▶ **YOUR GOAL**
Please return only the lines from the one holding "Sb8Se5S7 & Pm" through the one holding "MgZnO$_2$ & P3m1", exactly as they appear in the records below, both ends included.

━━━

DFT results

crystal & symmetry & case & functional & result \\
\hline
Sb8Se5S7 & Pm & - & PBE+D3(BJ) & unit-cell parameter a 11.04 Å; lattice parameter b 3.897 Å; cell length c 11.48 Å; mass density 5.357 g/cm³; mean nearest-neighbour distance 2.587 Å; β (conventional cell) 90.45 deg \\
Cs$_3$CuO & P6$_3$/mmc & fluorine substituting for oxygen, 1 in 6 & DFT (PBEsol) & unit-cell parameter a 7.811 Å; cell length c 6.921 Å; ⟨d⟩ from the doped site to its 6 NNs 2.885 Å; relative change in volume per atom 0.421 % \\
MgZnO$_2$ & P3m1 & - & DFT (PBEsol) & unit-cell parameter a 3.267 Å; cell length c 5.131 Å; mass density 4.260 g/cm³; mean nearest-neighbour distance 1.973 Å; average bond length from Mg to its 4 closest atoms 1.971 Å \\
rutile-type ZrO$_2$ & - & nitrogen substituting for oxygen, 1 in 16 & r2SCAN meta-GGA & unit-cell parameter a 4.886 Å; cell length c 3.264 Å; ⟨d⟩ from the doped site to its 3 NNs 2.170 Å; relative change in volume per atom 0.933 % \\
ZrNbN$_2$ & P$\bar{3}$m1 & carbon substituting for nitrogen (next to 6 Nb), 1 in 16 & DFT (PBE) & unit-cell parameter a 3.090 Å; cell length c 11.04 Å; ⟨d⟩ from the doped site to its 6 NNs 2.240 Å; relative change in volume per atom 0.238 % \\
YInN$_2$ & P4/mmm & - & DFT (PBE) & unit-cell parameter a 3.409 Å; cell length c 4.823 Å; mass density 6.865 g/cm³; mean nearest-neighbour distance 2.411 Å; shortest interatomic distance 2.411 Å \\
Ga$_5$AlP$_2$As$_4$ & R3 & - & DFT (PBEsol) & unit-cell parameter a 6.822 Å; cell length c 19.48 Å \\
PdNiGe2 & P21/m & - & DFT (PBEsol) & unit-cell parameter a 5.559 Å; lattice parameter b 3.484 Å; cell length c 5.984 Å; mass density 8.894 g/cm³; mean nearest-neighbour distance 2.387 Å; β (conventional cell) 90.33 deg \\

━━━

▶ **EXERCISE RESULT**
Sb8Se5S7 & Pm & - & PBE+D3(BJ) & unit-cell parameter a 11.04 Å; lattice parameter b 3.897 Å; cell length c 11.48 Å; mass density 5.357 g/cm³; mean nearest-neighbour distance 2.587 Å; β (conventional cell) 90.45 deg \\
Cs$_3$CuO & P6$_3$/mmc & fluorine substituting for oxygen, 1 in 6 & DFT (PBEsol) & unit-cell parameter a 7.811 Å; cell length c 6.921 Å; ⟨d⟩ from the doped site to its 6 NNs 2.885 Å; relative change in volume per atom 0.421 % \\
MgZnO$_2$ & P3m1 & - & DFT (PBEsol) & unit-cell parameter a 3.267 Å; cell length c 5.131 Å; mass density 4.260 g/cm³; mean nearest-neighbour distance 1.973 Å; average bond length from Mg to its 4 closest atoms 1.971 Å \\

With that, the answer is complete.